YOUR ASSIGNMENT – Search the material for the word "plane" and copy every line in which it occurs.

━━ THE INPUT

Formula; Symmetry; System; Theory; Remark; Result
rutile TiO2 with 2 Sc for Ti and 1 W for Ti in 8 formula units; -; lowest arrangement found, stress-free, space group Imm2, the ideal rutile cell's axes a ≤ b; r2SCAN+rVV10; "this method missed its lab check; the cell is polar, so this may be a frozen ferroelectric's response; undoped rutile TiO2 comes out much too soft"; "a-axis soft-mode frequency 125 cm-1; soft phonon frequency for polarization along b 125 cm-1; ω_soft (E ∥ c) 100 cm-1; soft-mode dielectric strength normalised to the sum over all polar phonons (E ∥ a) 0.14; b-axis soft-mode contribution normalized to the b-axis ionic dielectric constant 0.14; fraction of the c-axis ionic permittivity due to the soft mode 0.64"
Cu; Fm-3m; isolated 0.76 nm thick (110) slab, thickness: 6 atomic layers, adsorbate: F (ordered, top side only), coverage: 5.5 atoms/nm²; RPBE on rescaled r2SCAN geometries; this method missed its lab check on elements' work functions; electron work function W, mean of the top and bottom sides 5.10 eV
the reaction Al(CH3)2* + TaBr5* → Al(CH3)2Br* + TaBr4* on Al-terminated Al3Ta(110); -; -; optB88-vdW//rev-vdW-DF2; "the same calculation in rev-vdW-DF2 missed its lab check; a lower minimum lies just before the saddle; the top lies below the separated reactants or products"; ETS − EIS, with the reactants adsorbed separately as the initial state -0.13 eV
dissociation step CH3OH(ad) → CH3(ad) + OH(ad) on β-Mo2N(001) with mixed Mo/N termination; -; -; rev-vdW-DF2; -; "stretched C-O bond length in the TS geometry (bond breaking) 2.07 angstrom; magnitude of the imaginary frequency at the transition state in the rigid-slab approximation 502 cm-1; q_Bader(ads) at the TS -0.41 e; ΔE_ZPE‡ for the forward reaction -0.16 eV"
gaseous ZnMe(StBu)⁺; -; doublet, cation of: (tert-butanethiolato)(methyl)zinc; ωB97X-D3(BJ); -; "central atom–ligand distance d(Zn–C) 1.920 angstrom; internuclear separation R(Zn–S) 2.299 angstrom; ∠C–Zn–S 179 °"
amorphous InGaZnO4 generated with a cooling rate of 3 K/ps; -; "O atom (bonded to 4 In and 1 Zn; 2.68 Å from the defect) at an O vacancy holding one H (charge -1; as H on metal; the missing O was bonded to 2 In and 1 Ga; nearest metals Ga at 1.7 Å, In at 1.8 Å, In at 2.2 Å, Ga at 3.3 Å and Zn at 3.5 Å)"; HSE06 on r2SCAN geometries; "such values missed their lab check; a learned potential made the glass; it may ionize in a larger cell; metals trap two of the electrons, and in HSE06 such forms are almost never as stable as charge +1"; C_Q(¹⁷O) -2.40 MHz
NbO + H⁺ + 2e⁻ channel in the electron ionization of gas-phase Nb(O)H; -; -; ωB97M-V//ωB97X-D3(BJ); not checked against measurements; thermochemical onset at 0 K 16.23 eV
HfO2; Pca21; Pd_i; r2SCAN; -; nearest-neighbour Pd–O distance, charge state -4 2.13 angstrom
diamond cubic Si; Fd-3m; C on Si's site next to S on Si's site, charge 0, atom: S with 3 Si at 2.30 to 2.31 Å, part of the defect; HSE06 ΔSCF on r2SCAN geometries; "such values missed their lab check, which had only other elements; one k-point can split like atoms by about 0.3 eV; less sure, as charge may have moved towards the hole"; S 2p binding energy minus that of sulfur substituting for silicon in charge state 0 0.19 eV
Si4O5N2 in the amorphous state; -; one HF molecule, closest guest–host pair H···O at 1.80 Å, in one cell's bottleneck, bounded by a ring of 8 Si, 3 N and 5 O and centred 1.91 Å from the nearest atom of the glass without the guest; PBE0-D3(BJ) on r2SCAN+rVV10 geometries; "not checked against measurements; a learned potential made the glass; for the intact gas, which may also react with the glass"; "permeation activation energy EP (maximum along the most favorable pathway through the glass, measured from the free gas) 0.71 eV; energy barrier for diffusion along the easiest path through the glass (highest point minus lowest-energy site) 1.13 eV"
amorphous In-Ga-Zn-O (In:Ga:Zn = 2:1:2); -; "In atom (bonded to 4 O; to 5 O without the defect; 3.95 Å from the defect) at interstitial H (charge -1; as H on metal; nearest metals Zn at 1.6 Å, In at 2.1 Å, Zn at 2.5 Å, Ga at 2.5 Å and Zn at 3.2 Å)"; r2SCAN; "such values missed their lab check, which had only other elements; a learned potential made the glass; usually not the lowest form at this charge; includes a lasting rearrangement of the glass"; "¹¹⁵In quadrupolar coupling constant C_Q 263 MHz; quadrupole asymmetry parameter η 0.41"
ordered Hf0.5Zr0.5O2; P21; S_O, ordered alloy, 2a site coordinated by 2 Zr, 1 Hf and 1 O at an average distance of 2.21 Å; G₀W₀@r2SCAN + r2SCAN relaxation energies; "the host's gap may be too narrow; not converged with the cell's size; not checked against measurements"; (0/2+) thermodynamic transition level above the valence band edge 1.92 eV
an NbOI2-type monolayer of NbOCl2; -; relaxed from a polar start; r2SCAN; not checked against measurements; "energy of the valence band top measured from the vacuum level above -6.291 eV; CBM vs. vacuum (top surface) -5.153 eV"
zinc-blende InP; -; Fe_In, total magnetic moment 5 μB for q = 0 and 4 μB for q = -1; DD-r2SCAN; "this level is far from its measurements; such values missed their lab check"; "relaxation energy in charge state 0, from the equilibrium geometry of charge state -1 0.11 eV; S (q = 0, from the q = -1 geometry) 4.7; effective mode energy in charge state 0, one-dimensional 0/-1 configuration coordinate 20 meV; relaxation energy in charge state -1, from the equilibrium geometry of charge state 0 0.11 eV; S (q = -1, from the q = 0 geometry) 4.7; effective mode energy in charge state -1, one-dimensional 0/-1 configuration coordinate 21 meV"
Ru; P63/mmc; 1/3[-12-10](10-10) slip, stretched by 3% perpendicular to the plane, with the work term for that constant stress included; r2SCAN; -; slip vector magnitude 2.704 angstrom
bare TiN (100) substrate; -; "surface Ti atom (bonded to 5 N, and to N of the adsorbate; 0.2 Å above the adsorbate-free surface's top heavy atom) beside intact adsorbed NO, adsorbate coverage of 0.86 per nm²"; PBEsol ΔSCF on r2SCAN+rVV10 geometries; "its lab check passed, but had no case like this; its calibration, in a metal, may not carry over"; Ti 2p3/2 core-level binding energy relative to EF (calibrated against one experimental peak) 454.59 eV
3C-SiC; -; Ga_Si, most favourable atomic arrangement for each defect charge; HSE06; not checked against measurements; "lowest principal elastic dipole moment at charge 0 (positive sign: defect expands the lattice) 2.2 eV; intermediate eigenvalue of the elastic dipole tensor in charge state 0 (positive for lattice expansion) 8.8 eV; highest principal component of the elastic dipole tensor, P_max (charge state 0, positive for expansion of the host) 8.8 eV"
reaction Ni(tmeda)Cl* → NiCl* + tmeda* on Si-terminated NiSi2(111); -; tmeda: tetramethylethylenediamine; rev-vdW-DF2; this method puts whole depositions too far uphill; ΔE_rxn (species adsorbed separately) -0.16 eV
elementary step Ru(C2H4)Cl(CO)3* + * → RuCl(CO)3* + C2H4* on Al-terminated RuAl(100); -; -; harmonic transition-state theory on r2SCAN+rVV10//rev-vdW-DF2; "the same calculation in rev-vdW-DF2 missed its lab check on barriers; further bonds break past the saddle"; "log10(k1/s⁻¹), forward step, T = 200 °C 4.6; log10(k1/s⁻¹), forward step, T = 300 °C 6.3; log10(k1/s⁻¹), forward step, T = 400 °C 7.5; log₁₀(k_−1/s⁻¹), reverse step, per site with θ = 1 for each reacting adsorbate, T = 300 °C -0.3"
gaseous RuH(CO)4; -; name: tetracarbonylhydridoruthenium; ωB97X-D3(BJ); -; largest C–Ru–H bond angle 173 °
hydroxyl-terminated α-Al2O3(0001), 15.3 bridging OH per nm²; -; "reaction O-H* + (O)2AlMe* → (O)3Al* + CH4 (later ligand exchange; following O-H* + AlMe3 → O-AlMe2* + CH4 and then O-H* + O-AlMe2* → (O)2AlMe* + CH4; the grafted Al is bonded to one Al, two O and one OH of the surface), in-plane supercell area 1.37 nm²"; HSE06-D3(BJ)//r2SCAN+rVV10; not checked against measurements; "reaction energy including product desorption 1.86 eV; reaction energy to separated products at the most favorable site found 1.41 eV"
the reaction HiPr-amd* → iPr-amd* + H* on Co(0001); -; HiPr-amd: N,N'-diisopropylacetamidine, iPr-amd: N,N'-diisopropylacetamidinate; harmonic transition-state theory on rev-vdW-DF2; this method missed its lab check on barriers; "log10(k1/s⁻¹), forward step, T = 200 °C 7.4; log10(k1/s⁻¹), forward step, T = 300 °C 8.5; log10(k1/s⁻¹), forward step, T = 400 °C 9.3; log₁₀(k_−1/s⁻¹), reverse step, per site with θ = 1 for each reacting adsorbate, T = 300 °C 3.5; log10 of the reactive uptake coefficient per gas-surface collision at T = 300 °C -0.1"
bare NiSi(010), in the setting Pnma, whose b is the shortest axis; -; "C atom (in C3H5O; bonded to 2 H and 2 C) of reacted EtCOOH (split into C3H5O (on Ni and Si) and OH (on Si)), coverage 0.89 per nm²"; r2SCAN ΔSCF on r2SCAN+rVV10 geometries; "not checked against measurements; the thin slab distorts; the surface is metastable, as it has a lower form; other products may be lower"; "core-level C 1s binding-energy shift (relative to C bonded to 2 H and 2 C in gaseous EtCOOH, after adding the adsorbate-free surface's work function) -2.39 eV; initial-state part of the C 1s shift (relative to C bonded to 2 H and 2 C in gaseous EtCOOH, after adding the adsorbate-free surface's work function) 0.00 eV; final-state (screening) part of the C 1s shift (relative to C bonded to 2 H and 2 C in gaseous EtCOOH, after adding the adsorbate-free surface's work function) -2.39 eV"
gas-phase reaction AsH2(NEt2) → AsH2(NHEt) + C2H4; -; -; transition-state theory on ωB97M-V//PBE0-D3(BJ); not checked against measurements; "log10 k∞ (s⁻¹) at 200 °C -16.9; log10 k∞ (s⁻¹) at 300 °C -11.6; log10 k∞ (s⁻¹) at 400 °C -7.8"
O_i defect in amorphous In-Ga oxide, cation ratio In:Ga = 1:2; -; site of a peroxide dumbbell at defect charge 0, one O lying 1.95 Å from Ga and 2.36 Å from In, its partner 1.91 Å from Ga and 2.17 Å from In, Fermi level at EC, half of one O2 molecule as reference; HSE06; "a learned potential made the glass; not checked against measurements, and a related check on crystals missed; a single hole may be bound too weakly; one site in one model; includes a lasting rearrangement of the glass"; energy of formation for charge state -1 0.14 eV
gas-phase reaction SeCl(NEtMe) → SeCl + NEtMe; -; -; ωB97M(2)//PBE0-D3(BJ); not checked against measurements; bond-breaking enthalpy at 298 K 239.4 kJ/mol
α-quartz SiO2; -; P_O; r2SCAN; this charge state isn't settled; "nearest-neighbour P–O distance, charge state +5 1.70 angstrom; off-centre displacement of the P atom at charge +5 1.66 angstrom; nearest-neighbour P–O distance, charge state +3 1.81 angstrom; off-centre displacement of the P atom at charge +3 1.46 angstrom; nearest-neighbour P–O distance, charge state +2 1.85 angstrom; off-centre displacement of the P atom at charge +2 1.07 angstrom"
polar orthorhombic (Pca21) Hf0.5Zr0.5O2 with Al on 12.5% of the cation sites, Ge on 6.25% of the cation sites and compensating vacancies on 3.12% of the O sites; -; stress-free, one quasi-random Hf13Zr13Al4Ge2O62 cell, uniform polarization reversal through the tetragonal structure; HSE06 on r2SCAN+rVV10 geometries; "not checked against measurements; the polar phase is strongly distorted; the tetragonal structure is distorted; the reversed state isn't stable"; barrier to the t-phase 12.5 meV per formula unit
subsurface interstitial O under the Ir(111) surface; -; the most weakly bound atom of an adsorbed layer of 5.2 O atoms/nm² (3 per cell), with the others left on the surface, most stable site 2.15 to 4.3 Å deep; RPBE on rescaled rev-vdW-DF2 geometries; the same calculation in rev-vdW-DF2 missed its lab check on pure metals; energy relative to adsorbed O 3.83 eV
gaseous Nb2I10 in the saturated vapor over solid Nb2I10; -; molecular solid, space group: P-1, formula units per primitive cell: 1; r2SCAN-D4//rev-vdW-DF2; "the same calculation in rev-vdW-DF2 missed its lab check on differences between like compounds; melting and decomposition are ignored; the crystal's vibrations may need more k-points"; gas-phase mole fraction at the 1 Torr saturation temperature 7.9e-07
amorphous Ga-Zn oxide (Ga:Zn = 1:1); -; O atom (bonded to 3 Zn at 1.84 to 1.94 Å), defect-free, quenched sample 1; HSE06 on r2SCAN geometries; "such values missed their lab check; a learned potential made the glass"; C_Q(¹⁷O) 4.35 MHz
gas-phase reaction Co(acac)2 → Co(acac)(CH3) + CH3C(O)CHCO; -; acac: acetylacetonate; transition-state theory on ωB97M-V//PBE0-D3(BJ) with Lindemann falloff; "this method missed its lab check on main-group rates; the saddle lies below the separated products; a bond opens before this saddle, over an unknown barrier"; lg(k_upper / s⁻¹) at 300 °C, 100 Pa of N2 -8.4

━━━━

OUTPUT BELOW –
Ru; P63/mmc; 1/3[-12-10](10-10) slip, stretched by 3% perpendicular to the plane, with the work term for that constant stress included; r2SCAN; -; slip vector magnitude 2.704 angstrom
hydroxyl-terminated α-Al2O3(0001), 15.3 bridging OH per nm²; -; "reaction O-H* + (O)2AlMe* → (O)3Al* + CH4 (later ligand exchange; following O-H* + AlMe3 → O-AlMe2* + CH4 and then O-H* + O-AlMe2* → (O)2AlMe* + CH4; the grafted Al is bonded to one Al, two O and one OH of the surface), in-plane supercell area 1.37 nm²"; HSE06-D3(BJ)//r2SCAN+rVV10; not checked against measurements; "reaction energy including product desorption 1.86 eV; reaction energy to separated products at the most favorable site found 1.41 eV"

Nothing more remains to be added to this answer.